> What is needed
Take each line of the listing that has the string "first" and report it.

Given data START

Relaxed surfaces of CaLaTl2 (Fm-3m)

Miller indices refer to the conventional cell with roughly a = 7.8 Å. A slab's termination, or an adsorbate's site, needn't be the most stable one. Unless it was free, the lattice is the bulk crystal's, which may come from another functional.

A (110) slab with N added as an adsorbate (3 Ca, 3 La, 1 N and 6 Tl atoms), relaxed in RPBE with the first 8 atoms held:
13
Lattice="5.6695 0 0 0 8.0179 0 0 0 21.3095" pbc="T T F"
Ca 0 0 6.546
Tl 2.835 2.046 6.48
Tl 2.835 5.972 6.48
La 0 4.009 6.746
La 2.835 0 9.405
Tl 0 1.972 9.405
Ca 2.835 4.009 9.405
Tl 0 6.046 9.405
Tl 3.108 1.949 12.14
Tl 3.158 6.143 12.184
Ca 0.253 7.946 12.442
La 0.207 4.152 12.634
N 5.25 5.99 13.255

A (110) slab with N added as an adsorbate (3 Ca, 3 La, 1 N and 6 Tl atoms), relaxed in RPBE with the first 8 atoms held:
13
Lattice="5.6695 0 0 0 8.0179 0 0 0 21.3095" pbc="T T F"
Ca 0 0 6.546
Tl 2.835 2.046 6.48
Tl 2.835 5.972 6.48
La 0 4.009 6.746
La 2.835 0 9.405
Tl 0 1.972 9.405
Ca 2.835 4.009 9.405
Tl 0 6.046 9.405
Tl 2.835 1.941 12.132
Tl 2.835 6.091 12.226
Ca 0 7.976 12.397
La 0 4.105 12.719
N 0 6.006 13.33

A (110) slab (3 Ca, 3 La and 6 Tl atoms), relaxed in RPBE with the first 8 atoms held:
12
Lattice="5.6695 0 0 0 8.0179 0 0 0 21.3095" pbc="T T F"
Ca 0 0 6.546
Tl 2.835 2.046 6.48
Tl 2.835 5.972 6.48
La 0 4.009 6.746
La 2.835 0 9.405
Tl 0 1.972 9.405
Ca 2.835 4.009 9.405
Tl 0 6.046 9.405
La 5.658 4.006 12.066
Tl 2.824 2.034 12.336
Tl 2.823 5.978 12.338
Ca 5.662 8.016 12.274

Relaxed structures from a DFT study of the reaction BH2* → BH* + H* (decomposition of an adsorbed fragment; the group's H moves to a surface Si atom that is three or more bonds from its site, and its B atom bonds to a surface Si atom that is two bonds from its site) at neighbouring atoms of two dimers in one row (Si-BH2 and Si-H) on otherwise clean Si(001)-2×1

They can include metastable forms and reference structures, such as a clean host or a free molecule. Learned potentials proposed many of the starting structures, and made any amorphous part.

A slab (BH35Si112), relaxed in r2SCAN+rVV10 with the first 64 atoms held:
148
Lattice="15.3748 0 0 0 15.3748 0 0 0 22.5" pbc="T T F"
H 1.922 0.789 6
H 5.766 0.789 6
H 9.609 0.789 6
H 13.453 0.789 6
H 1.922 3.055 6
H 5.766 3.055 6
H 9.609 3.055 6
H 13.453 3.055 6
H 1.922 4.633 6
H 5.766 4.633 6
H 9.609 4.633 6
H 13.453 4.633 6
H 1.922 6.899 6
H 5.766 6.899 6
H 9.609 6.899 6
H 13.453 6.899 6
H 1.922 8.476 6
H 5.766 8.476 6
H 9.609 8.476 6
H 13.453 8.476 6
H 1.922 10.742 6
H 5.766 10.742 6
H 9.609 10.742 6
H 13.453 10.742 6
H 1.922 12.32 6
H 5.766 12.32 6
H 9.609 12.32 6
H 13.453 12.32 6
H 1.922 14.586 6
H 5.766 14.586 6
H 9.609 14.586 6
H 13.453 14.586 6
Si 1.922 1.922 6.968
Si 5.766 1.922 6.968
Si 9.609 1.922 6.968
Si 13.453 1.922 6.968
Si 1.922 5.766 6.968
Si 5.766 5.766 6.968
Si 9.609 5.766 6.968
Si 13.453 5.766 6.968
Si 1.922 9.609 6.968
Si 5.766 9.609 6.968
Si 9.609 9.609 6.968
Si 13.453 9.609 6.968
Si 1.922 13.453 6.968
Si 5.766 13.453 6.968
Si 9.609 13.453 6.968
Si 13.453 13.453 6.968
Si 0 1.922 8.327
Si 3.844 1.922 8.327
Si 7.687 1.922 8.327
Si 11.531 1.922 8.327
Si 0 5.766 8.327
Si 3.844 5.766 8.327
Si 7.687 5.766 8.327
Si 11.531 5.766 8.327
Si 0 9.609 8.327
Si 3.844 9.609 8.327
Si 7.687 9.609 8.327
Si 11.531 9.609 8.327
Si 0 13.453 8.327
Si 3.844 13.453 8.327
Si 7.687 13.453 8.327
Si 11.531 13.453 8.327
Si 3.904 0.004 9.685
Si 7.655 0.003 9.693
Si 11.544 0.007 9.711
Si 15.348 0 9.689
Si 3.86 3.832 9.671
Si 7.656 3.84 9.682
Si 11.574 3.838 9.668
Si 15.342 3.842 9.675
Si 3.872 7.697 9.657
Si 7.671 7.69 9.681
Si 11.58 7.696 9.684
Si 15.344 7.69 9.676
Si 3.88 11.53 9.699
Si 7.648 11.529 9.694
Si 11.544 11.522 9.693
Si 15.332 11.53 9.682
Si 1.948 -0.001 10.941
Si 9.628 3.831 10.935
Si 1.931 7.69 10.933
Si 9.582 0.02 11.011
Si 1.912 3.844 10.956
Si 9.631 7.708 10.959
Si 1.909 11.53 10.957
Si 9.591 11.501 10.987
Si 13.456 0 11.138
Si 5.741 3.803 11.098
Si 13.457 3.838 11.11
Si 5.752 7.715 11.076
Si 13.471 7.696 11.132
Si 13.441 11.53 11.124
Si 5.782 0.011 11.157
Si 5.769 11.534 11.162
Si 9.707 5.761 12.218
Si 1.926 1.916 12.274
Si 9.547 1.969 12.341
Si 1.912 5.779 12.262
Si 1.889 9.597 12.266
Si 9.56 13.436 12.29
Si 1.922 13.457 12.277
Si 5.709 5.765 12.39
Si 9.565 9.582 12.351
Si 13.469 1.928 12.531
Si 13.518 5.756 12.502
Si 5.78 9.586 12.55
Si 13.466 9.62 12.539
Si 13.456 13.448 12.535
Si 5.776 1.934 12.588
Si 5.768 13.466 12.569
Si 7.769 5.759 13.467
Si 3.762 5.801 13.749
Si 11.511 5.762 13.728
Si 3.737 1.797 13.815
Si 0.107 2.024 13.801
Si 11.446 1.973 13.783
Si 0.133 5.695 13.787
Si 3.736 9.572 13.753
Si 11.442 9.621 13.791
Si 0.109 9.677 13.796
Si 0.099 13.354 13.802
Si 11.422 13.405 13.772
Si 7.789 13.492 13.829
Si 3.736 13.579 13.818
Si 7.775 1.991 13.92
Si 7.76 9.495 13.894
Si 0.984 0 14.543
Si 2.825 3.809 14.521
Si 2.815 11.568 14.529
Si 10.483 0.009 14.559
Si 10.791 3.899 14.919
Si 0.681 7.684 14.894
Si 10.822 7.655 14.88
Si 8.428 4.033 15.044
Si 8.463 7.489 15.035
Si 3.064 7.684 14.994
Si 8.34 11.509 15.023
Si 10.743 11.516 14.971
Si 8.28 0.022 15.19
Si 0.614 3.856 15.226
Si 0.603 11.521 15.225
Si 3.205 0.002 15.285
B 7.605 5.773 15.584
H 6.422 5.786 15.782
H 3.625 7.68 16.374
H 7.86 11.541 16.435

Given data END

> Solution to this task
A (110) slab with N added as an adsorbate (3 Ca, 3 La, 1 N and 6 Tl atoms), relaxed in RPBE with the first 8 atoms held:
A (110) slab with N added as an adsorbate (3 Ca, 3 La, 1 N and 6 Tl atoms), relaxed in RPBE with the first 8 atoms held:
A (110) slab (3 Ca, 3 La and 6 Tl atoms), relaxed in RPBE with the first 8 atoms held:
A slab (BH35Si112), relaxed in r2SCAN+rVV10 with the first 64 atoms held:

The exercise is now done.